> [TASK GOAL]:
The following data has a line with "Ta2MoC2Si & I4mm" and a line with "In₃B₂As₅; Imm2; +3%". Write out exactly those lines and all the lines between them.

╭──

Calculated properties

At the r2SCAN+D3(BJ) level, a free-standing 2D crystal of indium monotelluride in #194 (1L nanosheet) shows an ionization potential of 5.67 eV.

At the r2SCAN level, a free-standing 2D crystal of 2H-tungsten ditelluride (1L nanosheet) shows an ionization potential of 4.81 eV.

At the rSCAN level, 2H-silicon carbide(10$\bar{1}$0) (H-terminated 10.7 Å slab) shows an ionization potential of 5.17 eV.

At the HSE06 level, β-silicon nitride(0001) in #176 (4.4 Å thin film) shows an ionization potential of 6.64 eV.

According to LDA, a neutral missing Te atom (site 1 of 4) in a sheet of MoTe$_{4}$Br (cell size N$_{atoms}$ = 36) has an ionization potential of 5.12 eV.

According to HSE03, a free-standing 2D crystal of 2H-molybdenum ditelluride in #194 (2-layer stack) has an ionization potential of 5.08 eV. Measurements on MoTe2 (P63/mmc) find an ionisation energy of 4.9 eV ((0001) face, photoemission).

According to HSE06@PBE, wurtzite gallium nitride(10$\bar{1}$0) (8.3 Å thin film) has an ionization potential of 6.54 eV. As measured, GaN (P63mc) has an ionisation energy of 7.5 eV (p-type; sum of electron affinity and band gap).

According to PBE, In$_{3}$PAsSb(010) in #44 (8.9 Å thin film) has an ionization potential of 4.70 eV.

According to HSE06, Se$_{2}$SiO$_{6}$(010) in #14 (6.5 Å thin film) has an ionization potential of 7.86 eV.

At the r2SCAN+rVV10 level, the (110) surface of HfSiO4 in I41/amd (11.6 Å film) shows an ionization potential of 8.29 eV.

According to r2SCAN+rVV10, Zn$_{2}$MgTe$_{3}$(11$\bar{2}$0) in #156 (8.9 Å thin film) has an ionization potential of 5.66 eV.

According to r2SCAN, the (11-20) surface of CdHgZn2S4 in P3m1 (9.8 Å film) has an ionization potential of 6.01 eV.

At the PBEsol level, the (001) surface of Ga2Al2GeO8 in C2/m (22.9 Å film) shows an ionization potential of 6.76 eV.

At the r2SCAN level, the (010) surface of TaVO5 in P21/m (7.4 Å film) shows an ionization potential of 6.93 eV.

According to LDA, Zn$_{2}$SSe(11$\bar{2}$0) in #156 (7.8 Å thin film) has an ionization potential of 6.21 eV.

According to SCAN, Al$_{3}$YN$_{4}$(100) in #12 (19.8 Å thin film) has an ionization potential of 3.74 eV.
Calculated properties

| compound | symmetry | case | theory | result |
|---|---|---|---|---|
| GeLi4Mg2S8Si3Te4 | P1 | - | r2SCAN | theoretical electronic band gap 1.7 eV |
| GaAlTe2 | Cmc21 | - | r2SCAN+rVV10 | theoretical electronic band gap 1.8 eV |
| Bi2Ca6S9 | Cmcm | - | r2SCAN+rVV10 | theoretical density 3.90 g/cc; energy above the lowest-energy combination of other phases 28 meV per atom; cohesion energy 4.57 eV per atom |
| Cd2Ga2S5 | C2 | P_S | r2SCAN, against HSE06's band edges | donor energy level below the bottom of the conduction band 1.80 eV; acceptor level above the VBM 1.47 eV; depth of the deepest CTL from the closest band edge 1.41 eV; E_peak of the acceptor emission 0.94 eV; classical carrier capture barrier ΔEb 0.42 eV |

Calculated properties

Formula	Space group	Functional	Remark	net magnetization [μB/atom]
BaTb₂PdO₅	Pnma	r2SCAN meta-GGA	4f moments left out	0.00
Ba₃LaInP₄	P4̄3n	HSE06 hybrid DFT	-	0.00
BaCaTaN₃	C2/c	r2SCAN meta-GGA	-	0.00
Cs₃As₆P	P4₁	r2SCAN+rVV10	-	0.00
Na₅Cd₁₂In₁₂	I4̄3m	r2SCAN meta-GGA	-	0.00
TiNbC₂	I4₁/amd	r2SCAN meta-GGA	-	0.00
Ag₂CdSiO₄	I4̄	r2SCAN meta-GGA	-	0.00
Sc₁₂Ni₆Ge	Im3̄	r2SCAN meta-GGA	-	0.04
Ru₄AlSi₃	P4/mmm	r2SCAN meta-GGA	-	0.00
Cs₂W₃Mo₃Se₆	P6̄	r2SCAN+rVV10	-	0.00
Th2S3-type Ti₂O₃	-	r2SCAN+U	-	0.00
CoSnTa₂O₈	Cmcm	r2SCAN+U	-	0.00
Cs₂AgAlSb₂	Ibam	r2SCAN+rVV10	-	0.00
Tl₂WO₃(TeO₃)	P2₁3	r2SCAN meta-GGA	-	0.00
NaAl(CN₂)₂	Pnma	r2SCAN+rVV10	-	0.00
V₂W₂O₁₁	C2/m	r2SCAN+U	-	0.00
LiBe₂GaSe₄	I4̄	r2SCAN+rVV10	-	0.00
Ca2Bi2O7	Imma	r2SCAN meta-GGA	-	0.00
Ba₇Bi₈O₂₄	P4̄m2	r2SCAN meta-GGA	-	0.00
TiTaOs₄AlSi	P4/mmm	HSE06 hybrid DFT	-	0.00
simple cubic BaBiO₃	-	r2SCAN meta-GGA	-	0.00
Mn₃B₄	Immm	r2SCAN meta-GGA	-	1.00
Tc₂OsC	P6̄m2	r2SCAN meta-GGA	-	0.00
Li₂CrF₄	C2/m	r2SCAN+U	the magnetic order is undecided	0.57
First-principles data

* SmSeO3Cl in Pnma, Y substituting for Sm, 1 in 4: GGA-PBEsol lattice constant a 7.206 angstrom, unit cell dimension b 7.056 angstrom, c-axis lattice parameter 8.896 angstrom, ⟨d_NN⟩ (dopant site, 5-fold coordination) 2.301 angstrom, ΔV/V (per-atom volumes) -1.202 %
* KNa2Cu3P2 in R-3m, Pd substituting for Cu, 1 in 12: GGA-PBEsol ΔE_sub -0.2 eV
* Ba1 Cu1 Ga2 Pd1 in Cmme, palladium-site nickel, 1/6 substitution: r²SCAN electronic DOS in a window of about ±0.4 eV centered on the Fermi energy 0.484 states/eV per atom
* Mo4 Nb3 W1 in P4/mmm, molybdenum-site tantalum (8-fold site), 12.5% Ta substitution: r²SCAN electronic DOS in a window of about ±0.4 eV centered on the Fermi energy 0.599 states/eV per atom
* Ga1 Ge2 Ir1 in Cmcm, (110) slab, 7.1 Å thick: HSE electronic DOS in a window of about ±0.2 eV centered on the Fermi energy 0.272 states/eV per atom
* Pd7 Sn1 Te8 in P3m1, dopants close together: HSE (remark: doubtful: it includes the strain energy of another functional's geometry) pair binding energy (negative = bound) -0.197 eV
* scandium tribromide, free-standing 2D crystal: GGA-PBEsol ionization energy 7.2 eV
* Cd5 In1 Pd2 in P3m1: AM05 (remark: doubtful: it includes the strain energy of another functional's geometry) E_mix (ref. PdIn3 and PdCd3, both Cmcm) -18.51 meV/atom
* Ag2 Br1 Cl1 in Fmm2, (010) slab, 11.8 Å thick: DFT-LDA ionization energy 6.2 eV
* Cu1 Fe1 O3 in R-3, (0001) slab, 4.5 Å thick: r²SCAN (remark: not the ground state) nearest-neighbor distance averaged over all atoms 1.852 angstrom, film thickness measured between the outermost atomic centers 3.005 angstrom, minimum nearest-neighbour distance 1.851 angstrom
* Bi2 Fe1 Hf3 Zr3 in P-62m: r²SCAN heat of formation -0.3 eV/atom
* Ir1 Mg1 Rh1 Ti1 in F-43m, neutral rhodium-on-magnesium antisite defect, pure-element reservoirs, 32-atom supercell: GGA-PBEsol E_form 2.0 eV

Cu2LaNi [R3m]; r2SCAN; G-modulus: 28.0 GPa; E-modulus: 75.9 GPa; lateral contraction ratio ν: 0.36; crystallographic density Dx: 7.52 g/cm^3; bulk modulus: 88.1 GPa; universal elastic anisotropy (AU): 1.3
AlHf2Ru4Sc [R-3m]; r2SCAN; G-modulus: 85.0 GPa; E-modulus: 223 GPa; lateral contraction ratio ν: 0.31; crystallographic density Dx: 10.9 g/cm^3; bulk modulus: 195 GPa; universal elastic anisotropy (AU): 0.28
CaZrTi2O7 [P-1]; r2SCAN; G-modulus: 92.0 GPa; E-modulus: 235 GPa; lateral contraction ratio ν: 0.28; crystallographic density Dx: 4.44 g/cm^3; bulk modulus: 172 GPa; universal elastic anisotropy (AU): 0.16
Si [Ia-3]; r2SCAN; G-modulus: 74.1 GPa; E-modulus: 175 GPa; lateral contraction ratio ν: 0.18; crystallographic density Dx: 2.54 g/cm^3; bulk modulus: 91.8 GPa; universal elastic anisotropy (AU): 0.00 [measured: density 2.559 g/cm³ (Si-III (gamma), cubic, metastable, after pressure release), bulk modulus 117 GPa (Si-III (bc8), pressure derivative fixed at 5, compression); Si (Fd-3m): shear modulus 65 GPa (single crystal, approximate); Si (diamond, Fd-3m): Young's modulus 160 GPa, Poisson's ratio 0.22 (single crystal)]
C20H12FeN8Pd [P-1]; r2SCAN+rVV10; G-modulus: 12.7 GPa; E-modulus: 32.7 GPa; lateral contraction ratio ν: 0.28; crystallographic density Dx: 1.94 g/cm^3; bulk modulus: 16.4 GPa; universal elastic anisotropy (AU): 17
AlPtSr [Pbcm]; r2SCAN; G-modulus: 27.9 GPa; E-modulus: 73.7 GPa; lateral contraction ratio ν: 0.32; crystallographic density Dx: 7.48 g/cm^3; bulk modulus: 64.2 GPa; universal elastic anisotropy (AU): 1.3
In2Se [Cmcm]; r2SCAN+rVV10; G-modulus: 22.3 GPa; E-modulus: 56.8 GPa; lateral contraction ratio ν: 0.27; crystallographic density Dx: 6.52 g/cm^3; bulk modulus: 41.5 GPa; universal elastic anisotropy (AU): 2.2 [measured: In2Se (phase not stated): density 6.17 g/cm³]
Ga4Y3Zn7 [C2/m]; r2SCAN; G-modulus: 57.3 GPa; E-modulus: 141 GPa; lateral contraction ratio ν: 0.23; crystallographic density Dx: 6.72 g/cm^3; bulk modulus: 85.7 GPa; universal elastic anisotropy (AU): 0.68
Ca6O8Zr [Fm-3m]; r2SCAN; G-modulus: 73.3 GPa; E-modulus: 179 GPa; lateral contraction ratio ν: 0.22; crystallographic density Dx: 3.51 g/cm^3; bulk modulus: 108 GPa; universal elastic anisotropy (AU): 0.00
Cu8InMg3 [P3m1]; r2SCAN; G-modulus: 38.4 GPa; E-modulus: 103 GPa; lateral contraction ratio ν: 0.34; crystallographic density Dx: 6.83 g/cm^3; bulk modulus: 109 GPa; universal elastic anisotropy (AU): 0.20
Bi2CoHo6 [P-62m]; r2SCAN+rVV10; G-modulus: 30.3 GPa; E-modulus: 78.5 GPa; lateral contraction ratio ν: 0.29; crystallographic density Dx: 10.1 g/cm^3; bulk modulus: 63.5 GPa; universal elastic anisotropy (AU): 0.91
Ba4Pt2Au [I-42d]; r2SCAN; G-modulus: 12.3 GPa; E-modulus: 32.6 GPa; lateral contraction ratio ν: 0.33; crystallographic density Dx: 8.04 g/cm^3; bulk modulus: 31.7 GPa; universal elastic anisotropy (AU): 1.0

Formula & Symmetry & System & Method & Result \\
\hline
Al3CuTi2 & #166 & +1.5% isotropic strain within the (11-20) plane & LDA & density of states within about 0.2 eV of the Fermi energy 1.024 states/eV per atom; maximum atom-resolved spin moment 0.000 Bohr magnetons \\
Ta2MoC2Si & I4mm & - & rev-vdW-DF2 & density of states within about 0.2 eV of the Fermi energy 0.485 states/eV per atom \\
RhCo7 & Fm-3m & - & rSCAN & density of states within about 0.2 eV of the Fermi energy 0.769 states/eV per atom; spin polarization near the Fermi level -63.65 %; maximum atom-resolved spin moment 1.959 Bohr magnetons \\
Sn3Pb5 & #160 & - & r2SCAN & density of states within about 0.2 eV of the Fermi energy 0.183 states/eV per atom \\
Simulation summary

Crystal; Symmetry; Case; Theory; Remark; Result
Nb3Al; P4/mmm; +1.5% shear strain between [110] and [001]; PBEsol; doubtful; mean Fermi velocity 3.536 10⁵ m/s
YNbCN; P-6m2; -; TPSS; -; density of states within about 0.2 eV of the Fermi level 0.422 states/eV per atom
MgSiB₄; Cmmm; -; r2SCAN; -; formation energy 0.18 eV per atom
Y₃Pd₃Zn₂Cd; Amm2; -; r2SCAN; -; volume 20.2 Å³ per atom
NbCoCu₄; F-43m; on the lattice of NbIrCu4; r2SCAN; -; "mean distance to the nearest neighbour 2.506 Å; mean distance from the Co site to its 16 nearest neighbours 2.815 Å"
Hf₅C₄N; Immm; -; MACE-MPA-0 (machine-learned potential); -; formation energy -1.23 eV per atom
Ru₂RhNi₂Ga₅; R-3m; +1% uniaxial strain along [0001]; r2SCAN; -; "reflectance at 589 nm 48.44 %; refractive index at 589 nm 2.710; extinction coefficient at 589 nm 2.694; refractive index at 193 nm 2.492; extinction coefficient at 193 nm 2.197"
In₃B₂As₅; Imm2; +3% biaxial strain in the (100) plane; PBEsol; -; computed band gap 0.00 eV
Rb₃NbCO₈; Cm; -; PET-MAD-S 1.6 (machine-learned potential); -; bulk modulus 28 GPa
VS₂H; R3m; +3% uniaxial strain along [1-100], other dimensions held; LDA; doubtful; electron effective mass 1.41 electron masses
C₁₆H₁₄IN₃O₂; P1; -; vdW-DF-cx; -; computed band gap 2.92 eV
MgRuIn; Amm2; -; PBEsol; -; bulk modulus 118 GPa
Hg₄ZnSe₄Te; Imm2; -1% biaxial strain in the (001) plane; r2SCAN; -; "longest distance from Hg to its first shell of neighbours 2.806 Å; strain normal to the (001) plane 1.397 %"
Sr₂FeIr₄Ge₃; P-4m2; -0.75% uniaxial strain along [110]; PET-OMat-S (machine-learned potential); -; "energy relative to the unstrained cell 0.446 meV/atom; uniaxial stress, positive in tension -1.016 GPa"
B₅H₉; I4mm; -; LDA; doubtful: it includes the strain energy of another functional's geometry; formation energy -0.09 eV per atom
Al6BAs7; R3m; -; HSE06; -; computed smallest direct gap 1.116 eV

╰──

> [TASK RESULT]:
Ta2MoC2Si & I4mm & - & rev-vdW-DF2 & density of states within about 0.2 eV of the Fermi energy 0.485 states/eV per atom \\
RhCo7 & Fm-3m & - & rSCAN & density of states within about 0.2 eV of the Fermi energy 0.769 states/eV per atom; spin polarization near the Fermi level -63.65 %; maximum atom-resolved spin moment 1.959 Bohr magnetons \\
Sn3Pb5 & #160 & - & r2SCAN & density of states within about 0.2 eV of the Fermi energy 0.183 states/eV per atom \\
Simulation summary

Crystal; Symmetry; Case; Theory; Remark; Result
Nb3Al; P4/mmm; +1.5% shear strain between [110] and [001]; PBEsol; doubtful; mean Fermi velocity 3.536 10⁵ m/s
YNbCN; P-6m2; -; TPSS; -; density of states within about 0.2 eV of the Fermi level 0.422 states/eV per atom
MgSiB₄; Cmmm; -; r2SCAN; -; formation energy 0.18 eV per atom
Y₃Pd₃Zn₂Cd; Amm2; -; r2SCAN; -; volume 20.2 Å³ per atom
NbCoCu₄; F-43m; on the lattice of NbIrCu4; r2SCAN; -; "mean distance to the nearest neighbour 2.506 Å; mean distance from the Co site to its 16 nearest neighbours 2.815 Å"
Hf₅C₄N; Immm; -; MACE-MPA-0 (machine-learned potential); -; formation energy -1.23 eV per atom
Ru₂RhNi₂Ga₅; R-3m; +1% uniaxial strain along [0001]; r2SCAN; -; "reflectance at 589 nm 48.44 %; refractive index at 589 nm 2.710; extinction coefficient at 589 nm 2.694; refractive index at 193 nm 2.492; extinction coefficient at 193 nm 2.197"
In₃B₂As₅; Imm2; +3% biaxial strain in the (100) plane; PBEsol; -; computed band gap 0.00 eV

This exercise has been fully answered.